Work request:
Which of the lines below include "learned"? Each one should be copied out.

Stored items

-=-=-=-=-

{"compound": "CdHg4STe4", "space_group": "Imm2", "method": "PET-MAD-S 1.6 (machine-learned potential)", "formation enthalpy [eV atom⁻¹]": -0.3}
{"compound": "RbCs2NbO4", "space_group": "I-42m", "method": "DFT-LDA", "remark": "doubtful: it includes the strain energy of another functional's geometry", "formation enthalpy [eV atom⁻¹]": -2.3}
{"compound": "RuIr3", "space_group": "Pmmm", "method": "PET-MAD-S 1.6 (machine-learned potential)", "formation enthalpy [eV atom⁻¹]": 0.0}
{"compound": "Li2In2STe3", "space_group": "C2", "method": "MACE-MPA-0 (machine-learned potential)", "formation enthalpy [eV atom⁻¹]": -0.7}
{"compound": "BePbGe2P4", "space_group": "I-4", "method": "GGA-PBEsol", "formation enthalpy [eV atom⁻¹]": 0.1}
{"compound": "Hf2N2O", "space_group": "I4/mmm", "method": "GGA-PBEsol", "remark": "doubtful: two programs disagree under PBEsol", "formation enthalpy [eV atom⁻¹]": -2.2}
{"compound": "RbICl", "space_group": "Cm", "method": "GGA-PBEsol", "formation enthalpy [eV atom⁻¹]": -1.3}
{"compound": "Ba3SeO6", "space_group": "R-3", "method": "DFT-LDA", "formation enthalpy [eV atom⁻¹]": -2.5}
{"compound": "SrLaAgGe", "space_group": "F-43m", "method": "GGA-PBEsol", "formation enthalpy [eV atom⁻¹]": -0.5}
{"compound": "VWRhPt", "space_group": "Pmmm", "method": "RPA@r2SCAN", "remark": "doubtful: it includes the strain energy of another functional's geometry", "formation enthalpy [eV atom⁻¹]": -0.4}
{"compound": "ordered Ga2Te2.5Se0.5", "space_group": "Cm", "method": "PET-OMAD-S+D3(BJ) (machine-learned potential)", "formation enthalpy [eV atom⁻¹]": -0.2}
{"compound": "Ta2Ni2Ga", "space_group": "Cmmm", "method": "r²SCAN", "formation enthalpy [eV atom⁻¹]": -0.3}
{"compound": "ZrRhPdAg", "space_group": "Pmmm", "method": "TPSS", "remark": "doubtful: it includes the strain energy of another functional's geometry", "formation enthalpy [eV atom⁻¹]": -0.6}
{"compound": "VCu7", "space_group": "Fm-3m", "method": "PET-OMat-S (machine-learned potential)", "formation enthalpy [eV atom⁻¹]": 0.1}
{"compound": "MoRuGe", "space_group": "P-6m2", "method": "PET-MAD-S 1.6 (machine-learned potential)", "formation enthalpy [eV atom⁻¹]": -0.1}
{"compound": "Ni2AuSn", "space_group": "I4/mmm", "method": "MS-B86bl", "remark": "doubtful: it includes the strain energy of another functional's geometry", "formation enthalpy [eV atom⁻¹]": -0.1}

-=-=-=-=-

Solution:
{"compound": "CdHg4STe4", "space_group": "Imm2", "method": "PET-MAD-S 1.6 (machine-learned potential)", "formation enthalpy [eV atom⁻¹]": -0.3}
{"compound": "RuIr3", "space_group": "Pmmm", "method": "PET-MAD-S 1.6 (machine-learned potential)", "formation enthalpy [eV atom⁻¹]": 0.0}
{"compound": "Li2In2STe3", "space_group": "C2", "method": "MACE-MPA-0 (machine-learned potential)", "formation enthalpy [eV atom⁻¹]": -0.7}
{"compound": "ordered Ga2Te2.5Se0.5", "space_group": "Cm", "method": "PET-OMAD-S+D3(BJ) (machine-learned potential)", "formation enthalpy [eV atom⁻¹]": -0.2}
{"compound": "VCu7", "space_group": "Fm-3m", "method": "PET-OMat-S (machine-learned potential)", "formation enthalpy [eV atom⁻¹]": 0.1}
{"compound": "MoRuGe", "space_group": "P-6m2", "method": "PET-MAD-S 1.6 (machine-learned potential)", "formation enthalpy [eV atom⁻¹]": -0.1}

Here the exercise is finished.